* **Exercise aim**
Would you reproduce the whole listing below without altering a single word?

* **Task inputs**
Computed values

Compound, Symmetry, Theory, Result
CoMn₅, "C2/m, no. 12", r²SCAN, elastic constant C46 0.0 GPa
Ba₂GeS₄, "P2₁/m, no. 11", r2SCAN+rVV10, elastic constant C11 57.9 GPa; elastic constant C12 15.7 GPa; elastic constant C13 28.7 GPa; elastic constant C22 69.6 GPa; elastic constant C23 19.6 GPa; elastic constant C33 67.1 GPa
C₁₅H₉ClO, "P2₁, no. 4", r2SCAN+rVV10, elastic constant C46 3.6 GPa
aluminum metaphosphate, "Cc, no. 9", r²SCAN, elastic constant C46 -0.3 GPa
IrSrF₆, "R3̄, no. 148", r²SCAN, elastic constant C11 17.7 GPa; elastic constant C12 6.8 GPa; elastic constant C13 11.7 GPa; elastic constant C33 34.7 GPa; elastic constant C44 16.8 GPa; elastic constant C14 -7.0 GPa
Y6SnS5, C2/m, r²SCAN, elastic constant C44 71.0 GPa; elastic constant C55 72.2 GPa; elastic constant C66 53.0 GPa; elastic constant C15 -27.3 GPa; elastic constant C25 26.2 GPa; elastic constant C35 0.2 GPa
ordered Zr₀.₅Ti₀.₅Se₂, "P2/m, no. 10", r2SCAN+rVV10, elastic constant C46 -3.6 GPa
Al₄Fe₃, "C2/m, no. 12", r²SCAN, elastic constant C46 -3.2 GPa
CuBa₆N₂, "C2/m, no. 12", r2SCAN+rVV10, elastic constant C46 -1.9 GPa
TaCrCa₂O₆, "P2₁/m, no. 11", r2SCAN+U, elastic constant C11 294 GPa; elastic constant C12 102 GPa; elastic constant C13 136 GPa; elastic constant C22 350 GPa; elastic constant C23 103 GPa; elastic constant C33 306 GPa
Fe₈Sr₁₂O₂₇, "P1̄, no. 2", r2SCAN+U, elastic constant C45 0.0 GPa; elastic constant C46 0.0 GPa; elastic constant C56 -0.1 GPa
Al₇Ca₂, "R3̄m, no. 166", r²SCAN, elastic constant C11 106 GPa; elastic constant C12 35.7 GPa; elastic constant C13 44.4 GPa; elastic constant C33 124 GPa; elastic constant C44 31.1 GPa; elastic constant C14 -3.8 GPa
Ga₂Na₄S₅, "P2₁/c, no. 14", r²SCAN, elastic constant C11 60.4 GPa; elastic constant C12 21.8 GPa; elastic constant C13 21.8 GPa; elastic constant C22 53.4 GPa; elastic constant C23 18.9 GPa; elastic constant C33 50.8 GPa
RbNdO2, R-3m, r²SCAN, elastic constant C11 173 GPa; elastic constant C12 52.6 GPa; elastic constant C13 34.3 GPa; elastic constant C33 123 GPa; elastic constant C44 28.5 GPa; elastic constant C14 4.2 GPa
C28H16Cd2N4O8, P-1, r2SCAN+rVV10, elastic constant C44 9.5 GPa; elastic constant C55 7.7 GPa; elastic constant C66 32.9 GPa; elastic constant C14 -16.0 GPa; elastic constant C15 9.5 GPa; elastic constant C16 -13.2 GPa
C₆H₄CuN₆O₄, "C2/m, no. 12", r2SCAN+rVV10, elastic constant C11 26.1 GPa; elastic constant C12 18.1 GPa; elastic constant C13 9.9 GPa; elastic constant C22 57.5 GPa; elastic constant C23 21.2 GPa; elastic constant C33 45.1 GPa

* **Reply**
Computed values

Compound, Symmetry, Theory, Result
CoMn₅, "C2/m, no. 12", r²SCAN, elastic constant C46 0.0 GPa
Ba₂GeS₄, "P2₁/m, no. 11", r2SCAN+rVV10, elastic constant C11 57.9 GPa; elastic constant C12 15.7 GPa; elastic constant C13 28.7 GPa; elastic constant C22 69.6 GPa; elastic constant C23 19.6 GPa; elastic constant C33 67.1 GPa
C₁₅H₉ClO, "P2₁, no. 4", r2SCAN+rVV10, elastic constant C46 3.6 GPa
aluminum metaphosphate, "Cc, no. 9", r²SCAN, elastic constant C46 -0.3 GPa
IrSrF₆, "R3̄, no. 148", r²SCAN, elastic constant C11 17.7 GPa; elastic constant C12 6.8 GPa; elastic constant C13 11.7 GPa; elastic constant C33 34.7 GPa; elastic constant C44 16.8 GPa; elastic constant C14 -7.0 GPa
Y6SnS5, C2/m, r²SCAN, elastic constant C44 71.0 GPa; elastic constant C55 72.2 GPa; elastic constant C66 53.0 GPa; elastic constant C15 -27.3 GPa; elastic constant C25 26.2 GPa; elastic constant C35 0.2 GPa
ordered Zr₀.₅Ti₀.₅Se₂, "P2/m, no. 10", r2SCAN+rVV10, elastic constant C46 -3.6 GPa
Al₄Fe₃, "C2/m, no. 12", r²SCAN, elastic constant C46 -3.2 GPa
CuBa₆N₂, "C2/m, no. 12", r2SCAN+rVV10, elastic constant C46 -1.9 GPa
TaCrCa₂O₆, "P2₁/m, no. 11", r2SCAN+U, elastic constant C11 294 GPa; elastic constant C12 102 GPa; elastic constant C13 136 GPa; elastic constant C22 350 GPa; elastic constant C23 103 GPa; elastic constant C33 306 GPa
Fe₈Sr₁₂O₂₇, "P1̄, no. 2", r2SCAN+U, elastic constant C45 0.0 GPa; elastic constant C46 0.0 GPa; elastic constant C56 -0.1 GPa
Al₇Ca₂, "R3̄m, no. 166", r²SCAN, elastic constant C11 106 GPa; elastic constant C12 35.7 GPa; elastic constant C13 44.4 GPa; elastic constant C33 124 GPa; elastic constant C44 31.1 GPa; elastic constant C14 -3.8 GPa
Ga₂Na₄S₅, "P2₁/c, no. 14", r²SCAN, elastic constant C11 60.4 GPa; elastic constant C12 21.8 GPa; elastic constant C13 21.8 GPa; elastic constant C22 53.4 GPa; elastic constant C23 18.9 GPa; elastic constant C33 50.8 GPa
RbNdO2, R-3m, r²SCAN, elastic constant C11 173 GPa; elastic constant C12 52.6 GPa; elastic constant C13 34.3 GPa; elastic constant C33 123 GPa; elastic constant C44 28.5 GPa; elastic constant C14 4.2 GPa
C28H16Cd2N4O8, P-1, r2SCAN+rVV10, elastic constant C44 9.5 GPa; elastic constant C55 7.7 GPa; elastic constant C66 32.9 GPa; elastic constant C14 -16.0 GPa; elastic constant C15 9.5 GPa; elastic constant C16 -13.2 GPa
C₆H₄CuN₆O₄, "C2/m, no. 12", r2SCAN+rVV10, elastic constant C11 26.1 GPa; elastic constant C12 18.1 GPa; elastic constant C13 9.9 GPa; elastic constant C22 57.5 GPa; elastic constant C23 21.2 GPa; elastic constant C33 45.1 GPa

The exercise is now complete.